(What the exercise asks): Restate the material verbatim, every line included.

(Data shown):
--------------------------------

DFT results

tetragonal CaCoF₆Ni (110) surface [P4₂nm], terminated by 2 F, with F beneath / r²SCAN+U / on-site magnetic moment μ of the outermost Ni atoms 1.72 Bohr magnetons / on-site magnetic moment μ of the outermost Co atoms 2.58 Bohr magnetons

Simulation summary

| formula | system | functional | remark | base-10 logarithm of the per-site net rate in s⁻¹ at 150 °C, assuming no competing reactions | base-10 logarithm of the per-site net rate in s⁻¹ at 250 °C, assuming no competing reactions | base-10 logarithm of the per-site net rate in s⁻¹ at 350 °C, assuming no competing reactions | base-10 logarithm of the per-site net rate in s⁻¹ at 450 °C, assuming no competing reactions |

--------------------------------

(Exercise output):
DFT results

tetragonal CaCoF₆Ni (110) surface [P4₂nm], terminated by 2 F, with F beneath / r²SCAN+U / on-site magnetic moment μ of the outermost Ni atoms 1.72 Bohr magnetons / on-site magnetic moment μ of the outermost Co atoms 2.58 Bohr magnetons

Simulation summary

| formula | system | functional | remark | base-10 logarithm of the per-site net rate in s⁻¹ at 150 °C, assuming no competing reactions | base-10 logarithm of the per-site net rate in s⁻¹ at 250 °C, assuming no competing reactions | base-10 logarithm of the per-site net rate in s⁻¹ at 350 °C, assuming no competing reactions | base-10 logarithm of the per-site net rate in s⁻¹ at 450 °C, assuming no competing reactions |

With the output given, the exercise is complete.